* The task *
Note how many lines of the data below hold the word "respect", then give that number with no other text.

....................

Simulation summary

Al4Ca (I4/mmm), interstitial calcium | PBEsol + dilute-defect thermodynamics (remark: not checked against measurements) | E_f,eff (low T, stoichiometric composition): 3.75 eV
two-atom system of uncharged Re and Au in free space, lowest electronic state found, head-on collision, vs. center-of-mass energy | scalar-relativistic LDA (remark: not checked against measurements) | distance of closest approach at 1000 eV: 0.776 Å | distance of closest approach at 3000 eV: 0.587 Å
AuAl2 (Fm-3m), interstitial fluorine, preferred site, F chemical potential from F2(g) | RPBE on rescaled r2SCAN geometries (remark: not checked against measurements) | heat of solution without zero-point correction: -1.54 eV | heat of solution with the ZPE correction calculated in r2SCAN: -1.51 eV
a-InGaZnO4 (low density, 5.53 g/cc), Ga atom (bonded to 4 O; 3.51 Å from the defect) at an O vacancy (charge 0; the missing O was bonded to 1 In, 1 Ga and 2 Zn; nearest metals Ga at 1.6 Å, Zn at 1.8 Å, In at 2.2 Å, Zn at 2.6 Å and Ga at 3.5 Å) | r2SCAN meta-GGA (remark: not checked against measurements; a learned potential made the glass; with the core hole its sign may differ) | Ga 1s BE shift (initial state only) vs. mean Ga BE of the defect-free film: 0.13 eV | initial-state chemical shift of the Ga 1s XPS binding energy from the same atom's defect-free value: -0.07 eV
diamond-cubic Ge (Fd-3m), Al on Ge's site, charge -1, no free-carrier scattering, 1e20 defects/cm³ | PBEsol (partly with r2SCAN force constants) + T-matrix and Boltzmann transport (remark: the same calculation in r2SCAN missed its lab check on dopants that give free carriers; the host's gap nearly or wholly closes in this functional) | drop in κ_lat at T = 300 K: 15 % | Δ(1/κ) at 300 K: 3.6 m K/kW
aqueous conversion of [VO(C2H5NO2)(OH)2(H2O)2]⁺ (distorted octahedral, singlet, ligand bound by 1 carboxyl O, protonated at amine N) to [VO(C2H5NO2)(OH)2]⁺ (tetrahedral, singlet, ligand bound by 1 carboxyl O, protonated at amine N), balanced by liquid water; ligand, in any protonation state: glycinate | ωB97M-V/SMD//B3LYP-D4 with no outer waters (remark: not checked against measurements) | standard Gibbs energy difference (products − reactants) at 25 °C: -7.3 kJ/mol
MoHCp adsorbed on Mo(110) | optB88-vdW//rev-vdW-DF2 (remark: the same calculation in rev-vdW-DF2 missed its lab check) | formation energy E_f with respect to solid molybdenum and gaseous CH4 and H2: 3.98 eV
Ga2O3 in the amorphous state, Ga atom (bonded to 5 O; to 6 O without the defect; 2.59 Å from the defect) at interstitial H (charge -1; as H on metal; nearest metals Ga at 1.6 Å, Ga at 1.7 Å, Ga at 2.5 Å, Ga at 2.6 Å and Ga at 3.2 Å) | r2SCAN meta-GGA (remark: such values missed their lab check; a learned potential made the glass; usually not the lowest form at this charge) | quadrupole interaction constant C_Q of the ⁷¹Ga nucleus: 16.2 MHz | electric field gradient asymmetry parameter: 0.63
SiO2/Si(110), Si dangling bond (backed by three Si, a centre of the Pb family) near the interface, 0.8 Å into the Si from interface 2, total charge 0, reaction: Si• + H2 → Si-H + H | r2SCAN+rVV10 (remark: one path at one site in one model; the released atom ends up bonded, not free; the same calculation in HSE06 missed its lab check) | forward energy barrier: 1.00 eV | reverse energy barrier: 0.30 eV | ΔE = E_final − E_initial: 0.70 eV
amorphous Si3N4 with 4.3 NH2 and 4.3 NH per nm², Hf(NO3)4 adsorbed on a full inhibitor layer of acetylacetone (enol) (bound by Hacac + NH2* → C5H7O2* + NH3; 3.4 per nm²), less one molecule per cell,, 1.16 nm² cell | transition-state theory on r2SCAN+rVV10 (remark: not checked against measurements; one patch of a glass that a learned potential made; the slab has a lower form; with estimated vibrations) | Arrhenius activation energy for molecular desorption (250 °C): 1.65 eV | base-10 logarithm of the Arrhenius A factor for non-dissociative desorption in s⁻¹ at 250 °C: 20.5 | base-10 logarithm of the rate constant for desorption of the intact molecule in s⁻¹ at 150 °C: 0.9 | base-10 logarithm of the rate constant for desorption of the intact molecule in s⁻¹ at 250 °C: 4.7 | base-10 logarithm of the rate constant for desorption of the intact molecule in s⁻¹ at 350 °C: 7.2
reaction Si3H8* → SiH3SiH2SiH2* + H* on Ru/Si-terminated CsCl-type RuSi(110) | optB88-vdW//rev-vdW-DF2 (remark: not checked against measurements; an adsorbate has partly split) | energy of reaction with all species adsorbed separately: 0.16 eV
gas-phase dissociation AsMe2(SMe)⁺ → AsMe(SMe)⁺ + CH3 | ωB97M-V//ωB97X-D3(BJ) (remark: not checked against measurements) | D(0 K): 1.75 eV
gaseous CuF(dmap)⁺, triplet, cation of: (1-dimethylamino-2-propoxo)fluorocopper | PBE0-D3(BJ)//ωB97X-D3(BJ) (remark: the singlet is spin-contaminated, so the true gap is probably about twice this; a ground state's spin is unsure; the ion is at best metastable) | E(singlet) − E(triplet): 0.06 eV
amorphous phosphosilicate with a 1:8 phosphorus-to-silicon atom ratio (represented by Si32P4O74), reaction P=O + H2O → P(OH)-OH of one molecule with one P=O bond, one typical site, bond length 1.45 Å, first shell of attacked P: O at 1.45, 1.55, 1.55, 1.59 Å, first shell of double-bonded O: 1 P | PBE0-D3(BJ) on r2SCAN+rVV10 geometries (remark: the same calculation in r2SCAN+rVV10 missed its lab check on reaction energies; the glass is a bond-switching model) | net reaction energy E_rxn (reference: molecule in vacuum and empty glass matrix, negative values favorable): 0.51 eV
amorphous In-Ga-Zn oxide (In:Ga:Zn = 1:3:2), O atom (bonded to 3 Ga; 2.84 Å from the defect) at an O vacancy holding one H (charge +1; as H on metal; the missing O was bonded to 1 Ga and 3 Zn; nearest metals Ga at 1.7 Å, Zn at 2.1 Å, Zn at 2.1 Å, Zn at 2.3 Å and Ga at 3.0 Å) | LAK on r2SCAN geometries (remark: such values missed their lab check; a learned potential made the glass) | C_Q(¹⁷O): 4.54 MHz
Langmuir–Hinshelwood step SiI* + H* → HI* + Si* on Si-terminated NbSi2(10-12) | optB88-vdW//rev-vdW-DF2 (remark: the same calculation in rev-vdW-DF2 missed its lab check; a pose with a barely broken bond is lower; the saddle is mainly another motion than the bond's breaking) | ETS − EIS, with the reactants adsorbed separately as the initial state: 1.96 eV
amorphous Ga-Zn oxide (Ga:Zn = 2:1), Ga atom (bonded to 4 O at 1.81 to 1.87 Å), defect-free, quenched sample 2 | HSE06 on r2SCAN geometries (remark: such values missed their lab check; a learned potential made the glass) | quadrupole interaction constant C_Q of the ⁷¹Ga nucleus: 16.9 MHz
sublimation 2 Sm(C2H12B2N)3(s) → Sm2B12C12H72N6(g) (C2H12B2N has SMILES [BH3-][N+]([BH3-])(C)C), P21/c chain phase, primitive cell of 4 formula units | r2SCAN+rVV10//rev-vdW-DF2 (remark: the same calculation in rev-vdW-DF2 missed its lab check on differences between like compounds) | vibrationless sublimation energy Δ_subE at 0 K: 205.0 kJ/mol | enthalpy of sublimation at 298 K, estimated as the static sublimation energy minus 2RT: 200.1 kJ/mol
amorphous HfO2 with 6.7 OH per nm², reaction O-H* + Ru(tmm)(CO)3 → O-Ru(CO)3(tmm·H)* (Ru(tmm)(CO)3 = tricarbonyl(trimethylenemethane)ruthenium) at a full inhibitor layer of butylphosphonic acid (bound by BuPO3H2 + OH* → PC4H10O3* + H2O; 3.3 per nm²), less one molecule per cell,, 1.19 nm² cell, gas at 10 Pa | transition-state theory on ωB97M-V//r2SCAN+rVV10 (remark: not checked against measurements; from a constrained structure, not a true saddle; one patch of a glass that a learned potential made; the true top may be higher; with estimated vibrations) | Arrhenius activation energy of the reaction from the adsorbed state at 250 °C: 1.32 eV | log10(k/s⁻¹) from the adsorbed state at 250 °C: -0.8 | log10 of the site-normalised forward rate (s⁻¹) at 250 °C, reverse step neglected: -6.8
MgO, phosphorus substituting for magnesium, N_defect = 1e20 cm^-3, charge state +1, free-carrier scattering omitted | PBEsol (partly with r2SCAN force constants) + T-matrix and Boltzmann transport (remark: the same calculation in r2SCAN missed its lab check on dopants that give free carriers) | mean rate of pure mass-difference scattering of phonons by defects at 2 THz: 0.0078 ns⁻¹ | mean rate of pure mass-difference scattering of phonons by defects at 3 THz: 0.045 ns⁻¹ | mean rate of pure mass-difference scattering of phonons by defects at 4 THz: 0.17 ns⁻¹ | mean rate of pure mass-difference scattering of phonons by defects at 6 THz: 1.6 ns⁻¹ | mean rate of pure mass-difference scattering of phonons by defects at 8 THz: 15 ns⁻¹ | mean rate of pure mass-difference scattering of phonons by defects at 12 THz: 5.3 ns⁻¹
gaseous ScEtCl2, name: dichloro(ethyl)scandium | ωB97X-D3(BJ) | net Hirshfeld charge on the Sc atom: 0.62 e | q_Hirshfeld(Et): -0.07 e | Hirshfeld net atomic charge on each chlorine: -0.28 e
complex of one indium vacancy and 3 hydrogen atoms near the a-Al2O3/a-In3GaZn2O8 interface, 2.3 angstroms inside the In3GaZn2O8 (amorphous) from interface 1 | HSE06 hybrid DFT (remark: one site in one model; a metastable level; the glass itself may hold the carrier; this method missed its lab check) | (+2/+1) charge transition level above the VBM of amorphous In3GaZn2O8: 1.94 eV | (+1/0) charge transition level above the VBM of amorphous In3GaZn2O8: 0.39 eV
ligand-transfer intermediate in the gas-phase reaction TaBr5 + AlI3 → TaBr4I + AlBrI2, singlet, both breaking and forming bonds present | r2SCAN-D4//ωB97X-D3(BJ) (remark: not checked against measurements) | ΔH_298 with respect to the isolated reactants: -69.2 kJ/mol
bare Ru(0001), reaction RuO4 → RuO3* + O* at a full inhibitor layer of methanesulfonic acid (bound by MeSO3H → CH3SO3* + ½ H2; 5.7 per nm²), 1.57 nm² cell | r2SCAN+rVV10 (remark: includes a rearrangement of the surface; the inhibitors move aside, over an unknown barrier) | min of the two reacting Ru-O distances at the TS: 1.99 Å | longer of the two reacting Ru-O distances at the TS: 2.53 Å
non-crystalline In–Ga–Zn oxide with [In]:[Ga]:[Zn] = 1:1:4, O atom (neighbours Zn at 1.87 Å (which has 3 O), Zn at 2.02 Å (5 O), Zn at 2.06 Å (4 O), Zn at 2.14 Å (5 O)), undefected host, quenched structure no. 1, broadening width 1 eV, energies corrected to reproduce the experimental peak in ZnO | r2SCAN with half a core hole (remark: such values missed their lab check; a learned potential made the glass) | photon energy at which the O K-edge absorption cross section first reaches 0.25 Mb: 531.52 eV | centroid energy of the O K-edge absorption spectrum between 528 and 548 eV: 538.74 eV | 1st peak energy in O K-XANES (of 4 peaks): 533.8 eV | energy of the 2nd of 4 peaks in the O K-edge XANES: 536.0 eV | O K-edge photoabsorption peak location (no. 3 of 4): 539.1 eV | energy of the 4th of 4 peaks in the oxygen K-edge X-ray absorption spectrum: 544.8 eV
rutile TiO2, (111) film strained 25% of the way to the lattice of SnO2, space group C2, the ideal rutile cell's axes a ≤ b | r2SCAN+rVV10 (remark: this method missed its lab check; its symmetry isn't settled; r2SCAN+rVV10 missed a lab check of how strain shifts anatase's soft mode; undoped rutile TiO2 comes out much too soft) | soft phonon frequency for polarization along a: 71 cm^-1 | ω_soft (E ∥ b): 71 cm^-1 | frequency of the c-polarised soft phonon: 71 cm^-1 | proportion of the ionic dielectric response along a arising from the soft phonon: 0.27 | proportion of the ionic dielectric response along b arising from the soft phonon: 0.27 | proportion of the ionic dielectric response along c arising from the soft phonon: 0.32
hydroxylated α-Al2O3(0001), with 15.3 bridging OH per nm², C atom (in C9H24HfN3; bonded to 3 H and N; one of 3 alike) of the adsorbed product of the step O-H* + Hf(NEtMe)4 → O-Hf(NEtMe)3* + HNEtMe, coverage 0.73 per nm² | r2SCAN on r2SCAN+rVV10 geometries (remark: the product may have lower forms) | net Bader charge of the carbon atom in the ground state: 0.40 e | Bader charge on C in the core-hole state, including the charge of the hole: -0.74 e | ΔN_Bader of the adsorbate (core-hole state minus ground state, overestimates charge transfer): 0.11 | max–min spread in initial-state C 1s chemical shifts among like atoms: 0.12 eV
dissociative electron attachment to gas-phase GaClBr2 yielding GaBr2⁻ + Cl | ωB97M-V//ωB97X-D3(BJ) (remark: not checked against measurements) | thermodynamic threshold (T = 0 K): 0.87 eV
reaction Rh(EtCp)(CO)2* + O* → Rh(EtCp)(CO)* + CO2* on Rh(111) | rev-vdW-DF2 | stretched Rh-C bond length in the TS geometry (bond breaking): 2.12 Å | C-O bond length in the transition state (forming bond): 1.80 Å | TS imaginary mode frequency with a frozen slab (absolute value): 354 cm^-1 | net Bader charge on the adsorbate in the activated complex: -0.64 e | ZPVE correction to the forward barrier height: -0.03 eV
GaN(0001), with OH on three in four of the top Ga atoms and H2O on the rest, reaction O-H* + Hf(NMe2)4 → O-Hf(NMe2)3* + HNMe2 (first ligand exchange), cell cross-section 1.05 nm² parallel to the surface | rev-vdW-DF2//r2SCAN+rVV10 (remark: not checked against measurements; other bonds change too; the polar slab has an unscreened field) | reaction energy after desorption of the gaseous product, relative to the separated reactants: -2.59 eV | E(adsorbed products) − E(separated reactants), before desorption: -1.96 eV
4H-SiC, interstitial tantalum, 4H structure, net charge -1 | r2SCAN meta-GGA (remark: such values missed their lab check) | initial-state C 1s core-level binding-energy shift relative to the perfect crystal, averaged over 3 atoms 2.2 Å from the defect center: -0.36 eV | initial-state C 1s core-level binding-energy shift relative to the perfect crystal, averaged over 3 atoms 2.4 Å from the defect center: 0.17 eV | initial-state C 1s core-level binding-energy shift relative to the perfect crystal, averaged over 3 atoms 3.7 Å from the defect center: -0.44 eV | C 1s binding energy shift relative to defect-free bulk in the initial-state approximation (single atom 4.8 Å from the defect centre): -0.42 eV
V replacing S in isolated single-layer 2H-WS2 | HSE06 hybrid DFT (remark: a hybrid suits the metal reservoir poorly; a lower bound, as the guest's own compounds aren't counted; not checked against measurements) | neutral defect formation energy (W-rich, V from bcc V): 2.09 eV | neutral defect formation energy (S-rich, V from bcc V): 3.46 eV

....................

* Answer section *
2